TASK TO CARRY OUT:
Output the full listing again without altering anything.

INPUT FOR THIS TASK:
Estimates, from a fitted model

# ML-estimated highest phonon frequency [THz]; ML-estimated bulk modulus [gigapascals]
NiRh6Br10 = 8.5 35.6
Eu3Cl2O = 7.1 43.9
Cs2AuN2 = 38 20.0
Sr2CuS2Br2 (No. 139) = 9.5 38.3
BrNa3(IrO3)2 = 21 70
Sn3P0.5I0.5O5F (No. 14) = 31 29.9
Zn(SiAl)2 = 11 78
CaP2O5 (No. 59) = 36 55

A fitted model's guesses (not simulated directly).

ML-r2SCAN meta-GGA run on Sc2GaFe2MoPt2 (P6/m) finished: ωp = 2.1 eV
ML-r2SCAN meta-GGA run on Ba2Mg3NiRh4 (P-4m2) finished: ωp = 2.8 eV
ML-r2SCAN meta-GGA run on Mg6Sn3Pt4Pb (Cmcm) finished: ωp = 4.4 eV
ML-r2SCAN meta-GGA run on GaNb12Si3 (No. 100) finished: ωp = 3.1 eV
ML-r2SCAN meta-GGA run on Zr2Ti3AlB6C2 (P6/mmm) finished: ωp = 3.2 eV
ML-r2SCAN meta-GGA run on Ru6Sc5Nd (No. 71) finished: ωp = 5.9 eV
ML-r2SCAN meta-GGA run on Nb14MoPd (P4/mmm) finished: ωp = 6.0 eV
ML-r2SCAN meta-GGA run on Cu2Y3Si4 (No. 12) finished: ωp = 3.4 eV
ML-r2SCAN meta-GGA run on Ge3Sb4 (No. 11) finished: ωp = 2.7 eV
ML-r2SCAN meta-GGA run on Ni10YLa (No. 47) finished: ωp = 3.8 eV
ML-r2SCAN+rVV10 run on Sc3Te4 (No. 217) finished: ωp = 1.9 eV
ML-r2SCAN+rVV10 run on Pt2Bi6ZrY6 (No. 121) finished: ωp = 1.4 eV
ML-r2SCAN, from the Fermi surface run on SnPdV (No. 62) finished: mean intraband plasma frequency = 1.8 eV
ML-r2SCAN meta-GGA run on Co2ScCP (No. 63) finished: ωp = 3.0 eV
ML-r2SCAN meta-GGA run on La2SiC (No. 11) finished: ωp = 2.3 eV
ML-r2SCAN meta-GGA run on Al2MgLa3 (No. 123) finished: ωp = 2.8 eV
ML-r2SCAN meta-GGA run on Ti10Ir2Mg (No. 63) finished: ωp = 1.7 eV
ML-r2SCAN meta-GGA run on Zn4PtPd3Ca2 (No. 115) finished: ωp = 4.5 eV
ML-r2SCAN meta-GGA run on UNb3 (P4/nmm) finished: ωp = 5.0 eV
ML-r2SCAN+rVV10 run on Bi2Sn2Cd (No. 139) finished: ωp = 6.8 eV
ML-r2SCAN meta-GGA run on Ga2Al37Ta12Ba (No. 2) finished: ωp = 2.5 eV
ML-r2SCAN+rVV10 run on LiNa2K7Te (No. 187) finished: ωp = 3.1 eV
ML-r2SCAN+U run on SnCu3O4 (No. 121) finished: ωp = 1.1 eV
ML-r2SCAN meta-GGA run on InAu6Sb (No. 187) finished: ωp = 5.6 eV
ML-r2SCAN meta-GGA run on Co6C4P (No. 63) finished: ωp = 2.5 eV
ML-r2SCAN meta-GGA run on In9Er2YP6 (No. 123) finished: ωp = 4.1 eV
ML-r2SCAN meta-GGA run on AlInAu2Y (No. 47) finished: ωp = 5.1 eV
ML-r2SCAN meta-GGA run on HfNi2Si (No. 194) finished: ωp = 3.8 eV
ML-r2SCAN meta-GGA run on Sc2IrCr (No. 123) finished: ωp = 3.6 eV
ML-r2SCAN meta-GGA run on Ce4Ga6Sn3Pd15 (P2/c) finished: ωp = 2.6 eV
ML-r2SCAN meta-GGA run on La2Rh2Cu (C2/c) finished: ωp = 2.7 eV
ML-r2SCAN+rVV10 run on As3Pa2PuP6 (No. 12) finished: ωp = 1.6 eV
formula  space group  theory  estimated band-gap energy [eV]
LaCuPO  P4/nmm  ML-HSE  0.00
KHfAuSe4O14  P1  ML-HSE  3.54
Mg5In4Ga4Se17  I-4  ML-HSE  2.42
Fr2TlGa3F12  P-1  ML-HSE  6.22
In6GeIO13F3  Cm  ML-G0W0 with spin-orbit coupling  2.65
CaAt2As2  P2/m  ML-HSE  1.14
NbO(AsO4)  C2/c  ML-HSE  4.56
SrWON2  Cc  ML-HSE  1.71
Learned estimates of DFT results for real and hypothetical materials (not simulated directly)

ML-DFT-r2SCAN predicts that Cs2Au2Sn in Fdd2 has a hole mass of 1.1 m_e.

RESPONSE FOR THIS EXERCISE:
Estimates, from a fitted model

# ML-estimated highest phonon frequency [THz]; ML-estimated bulk modulus [gigapascals]
NiRh6Br10 = 8.5 35.6
Eu3Cl2O = 7.1 43.9
Cs2AuN2 = 38 20.0
Sr2CuS2Br2 (No. 139) = 9.5 38.3
BrNa3(IrO3)2 = 21 70
Sn3P0.5I0.5O5F (No. 14) = 31 29.9
Zn(SiAl)2 = 11 78
CaP2O5 (No. 59) = 36 55

A fitted model's guesses (not simulated directly).

ML-r2SCAN meta-GGA run on Sc2GaFe2MoPt2 (P6/m) finished: ωp = 2.1 eV
ML-r2SCAN meta-GGA run on Ba2Mg3NiRh4 (P-4m2) finished: ωp = 2.8 eV
ML-r2SCAN meta-GGA run on Mg6Sn3Pt4Pb (Cmcm) finished: ωp = 4.4 eV
ML-r2SCAN meta-GGA run on GaNb12Si3 (No. 100) finished: ωp = 3.1 eV
ML-r2SCAN meta-GGA run on Zr2Ti3AlB6C2 (P6/mmm) finished: ωp = 3.2 eV
ML-r2SCAN meta-GGA run on Ru6Sc5Nd (No. 71) finished: ωp = 5.9 eV
ML-r2SCAN meta-GGA run on Nb14MoPd (P4/mmm) finished: ωp = 6.0 eV
ML-r2SCAN meta-GGA run on Cu2Y3Si4 (No. 12) finished: ωp = 3.4 eV
ML-r2SCAN meta-GGA run on Ge3Sb4 (No. 11) finished: ωp = 2.7 eV
ML-r2SCAN meta-GGA run on Ni10YLa (No. 47) finished: ωp = 3.8 eV
ML-r2SCAN+rVV10 run on Sc3Te4 (No. 217) finished: ωp = 1.9 eV
ML-r2SCAN+rVV10 run on Pt2Bi6ZrY6 (No. 121) finished: ωp = 1.4 eV
ML-r2SCAN, from the Fermi surface run on SnPdV (No. 62) finished: mean intraband plasma frequency = 1.8 eV
ML-r2SCAN meta-GGA run on Co2ScCP (No. 63) finished: ωp = 3.0 eV
ML-r2SCAN meta-GGA run on La2SiC (No. 11) finished: ωp = 2.3 eV
ML-r2SCAN meta-GGA run on Al2MgLa3 (No. 123) finished: ωp = 2.8 eV
ML-r2SCAN meta-GGA run on Ti10Ir2Mg (No. 63) finished: ωp = 1.7 eV
ML-r2SCAN meta-GGA run on Zn4PtPd3Ca2 (No. 115) finished: ωp = 4.5 eV
ML-r2SCAN meta-GGA run on UNb3 (P4/nmm) finished: ωp = 5.0 eV
ML-r2SCAN+rVV10 run on Bi2Sn2Cd (No. 139) finished: ωp = 6.8 eV
ML-r2SCAN meta-GGA run on Ga2Al37Ta12Ba (No. 2) finished: ωp = 2.5 eV
ML-r2SCAN+rVV10 run on LiNa2K7Te (No. 187) finished: ωp = 3.1 eV
ML-r2SCAN+U run on SnCu3O4 (No. 121) finished: ωp = 1.1 eV
ML-r2SCAN meta-GGA run on InAu6Sb (No. 187) finished: ωp = 5.6 eV
ML-r2SCAN meta-GGA run on Co6C4P (No. 63) finished: ωp = 2.5 eV
ML-r2SCAN meta-GGA run on In9Er2YP6 (No. 123) finished: ωp = 4.1 eV
ML-r2SCAN meta-GGA run on AlInAu2Y (No. 47) finished: ωp = 5.1 eV
ML-r2SCAN meta-GGA run on HfNi2Si (No. 194) finished: ωp = 3.8 eV
ML-r2SCAN meta-GGA run on Sc2IrCr (No. 123) finished: ωp = 3.6 eV
ML-r2SCAN meta-GGA run on Ce4Ga6Sn3Pd15 (P2/c) finished: ωp = 2.6 eV
ML-r2SCAN meta-GGA run on La2Rh2Cu (C2/c) finished: ωp = 2.7 eV
ML-r2SCAN+rVV10 run on As3Pa2PuP6 (No. 12) finished: ωp = 1.6 eV
formula  space group  theory  estimated band-gap energy [eV]
LaCuPO  P4/nmm  ML-HSE  0.00
KHfAuSe4O14  P1  ML-HSE  3.54
Mg5In4Ga4Se17  I-4  ML-HSE  2.42
Fr2TlGa3F12  P-1  ML-HSE  6.22
In6GeIO13F3  Cm  ML-G0W0 with spin-orbit coupling  2.65
CaAt2As2  P2/m  ML-HSE  1.14
NbO(AsO4)  C2/c  ML-HSE  4.56
SrWON2  Cc  ML-HSE  1.71
Learned estimates of DFT results for real and hypothetical materials (not simulated directly)

ML-DFT-r2SCAN predicts that Cs2Au2Sn in Fdd2 has a hole mass of 1.1 m_e.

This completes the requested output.